### TASK TO COMPLETE
Tell how many lines of the material below hold "sublattice". The reply is that number alone.

### RECORDED INFORMATION

=== Section Start ===

DFT results

| Compound | Space group | Case | Method | Remark | Defect formation enthalpy ΔH_f [eV] |
|---|---|---|---|---|---|
| Ru6CoCuAl8 | P4/mmm | neutral Co-on-Ru antisite (site 3 of 4), 32-atom cell, from the pure elements | MACE-MPA-0 (machine-learned potential) | - | 0.24 |
| Mg2ScCu | P4mm | neutral Cu-on-Mg antisite (12-fold site), 32-atom cell, from the pure elements | SevenNet-0 (machine-learned potential) | - | 0.24 |
| CaCuGe₂Pt | I4̄m2 | neutral platinum antisite on the germanium site (PtGe), supercell size: 25 atoms, reference: pure elements | DFT (r2SCAN) | - | 0.03 |
| Ga₃InN₄ | Pmm2 | neutral vacancy on the nitrogen sublattice (VN) (next to 2 Ga and 2 In), supercell size: 32 atoms, reference: pure elements | DFT (r2SCAN) | - | 2.58 |
| Al6AsSb5 | Cm | neutral As-on-Al antisite (site 5 of 6), 48-atom cell, from the pure elements | hybrid DFT (HSE06) | - | 1.83 |
| AlSn₂Y | P4/mmm | neutral hydrogen interstitial (Hᵢ), supercell size: 32 atoms, reference: pure elements | DFT-LDA | doubtful | 0.65 |
| AlSiY | P31m | neutral vacancy on the yttrium sublattice (VY), supercell size: 54 atoms, reference: pure elements | r²SCAN+rVV10 | - | 3.03 |
| PtTe₆V₂ | - | neutral platinum antisite on the vanadium site (Pt_V) in a sheet, supercell size: 27 atoms, reference: pure elements | DFT (PBEsol) | - | 0.00 |
| AlAsIn₅N₅ | P3m1 | neutral indium self-interstitial (Inᵢ), supercell size: 36 atoms, reference: pure elements | r²SCAN+rVV10 | - | 1.06 |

=== Section End ===

### EXERCISE SOLUTION
2